- WORK ITEM:
Please output the section of the listing below that opens with the line containing "monoclinic hafnium dioxide" and closes with the line containing "ZnS (zinc(II) sulfide)", exactly and with nothing else.

- INPUT FOR THIS TASK:
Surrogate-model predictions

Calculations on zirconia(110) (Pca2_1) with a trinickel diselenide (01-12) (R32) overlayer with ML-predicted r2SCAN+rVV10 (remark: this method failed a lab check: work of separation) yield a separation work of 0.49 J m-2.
...
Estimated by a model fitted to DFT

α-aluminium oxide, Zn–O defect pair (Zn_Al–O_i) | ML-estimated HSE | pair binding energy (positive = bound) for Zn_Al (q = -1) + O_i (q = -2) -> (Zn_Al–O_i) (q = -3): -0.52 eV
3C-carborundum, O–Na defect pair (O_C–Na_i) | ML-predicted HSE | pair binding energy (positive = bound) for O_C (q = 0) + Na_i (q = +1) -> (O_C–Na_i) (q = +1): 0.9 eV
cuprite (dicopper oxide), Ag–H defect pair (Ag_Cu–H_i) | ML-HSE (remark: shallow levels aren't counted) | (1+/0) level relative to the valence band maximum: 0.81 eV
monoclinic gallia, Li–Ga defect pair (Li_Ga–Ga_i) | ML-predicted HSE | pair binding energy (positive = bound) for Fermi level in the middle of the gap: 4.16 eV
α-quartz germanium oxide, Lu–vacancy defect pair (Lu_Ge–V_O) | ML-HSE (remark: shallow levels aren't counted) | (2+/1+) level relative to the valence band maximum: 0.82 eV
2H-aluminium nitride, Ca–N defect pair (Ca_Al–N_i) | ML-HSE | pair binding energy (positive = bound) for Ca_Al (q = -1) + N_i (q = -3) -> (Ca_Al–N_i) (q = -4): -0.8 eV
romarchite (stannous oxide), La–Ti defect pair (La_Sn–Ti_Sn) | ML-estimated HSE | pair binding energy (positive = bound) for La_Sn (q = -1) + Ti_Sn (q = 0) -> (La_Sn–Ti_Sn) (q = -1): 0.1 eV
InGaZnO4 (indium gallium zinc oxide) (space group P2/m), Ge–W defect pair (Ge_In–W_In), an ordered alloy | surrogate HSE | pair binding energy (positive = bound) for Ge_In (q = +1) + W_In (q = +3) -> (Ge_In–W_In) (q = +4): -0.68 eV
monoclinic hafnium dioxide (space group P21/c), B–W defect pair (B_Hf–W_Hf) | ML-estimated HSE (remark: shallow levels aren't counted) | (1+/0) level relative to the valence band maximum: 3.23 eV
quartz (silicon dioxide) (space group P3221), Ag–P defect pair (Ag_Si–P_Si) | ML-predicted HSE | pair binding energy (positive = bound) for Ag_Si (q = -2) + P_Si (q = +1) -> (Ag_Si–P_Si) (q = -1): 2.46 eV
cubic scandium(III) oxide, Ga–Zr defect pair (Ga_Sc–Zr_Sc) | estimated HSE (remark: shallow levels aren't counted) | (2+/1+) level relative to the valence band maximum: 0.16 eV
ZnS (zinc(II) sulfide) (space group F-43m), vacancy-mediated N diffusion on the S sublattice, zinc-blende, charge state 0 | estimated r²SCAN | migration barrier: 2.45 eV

- WRITTEN RESPONSE:
monoclinic hafnium dioxide (space group P21/c), B–W defect pair (B_Hf–W_Hf) | ML-estimated HSE (remark: shallow levels aren't counted) | (1+/0) level relative to the valence band maximum: 3.23 eV
quartz (silicon dioxide) (space group P3221), Ag–P defect pair (Ag_Si–P_Si) | ML-predicted HSE | pair binding energy (positive = bound) for Ag_Si (q = -2) + P_Si (q = +1) -> (Ag_Si–P_Si) (q = -1): 2.46 eV
cubic scandium(III) oxide, Ga–Zr defect pair (Ga_Sc–Zr_Sc) | estimated HSE (remark: shallow levels aren't counted) | (2+/1+) level relative to the valence band maximum: 0.16 eV
ZnS (zinc(II) sulfide) (space group F-43m), vacancy-mediated N diffusion on the S sublattice, zinc-blende, charge state 0 | estimated r²SCAN | migration barrier: 2.45 eV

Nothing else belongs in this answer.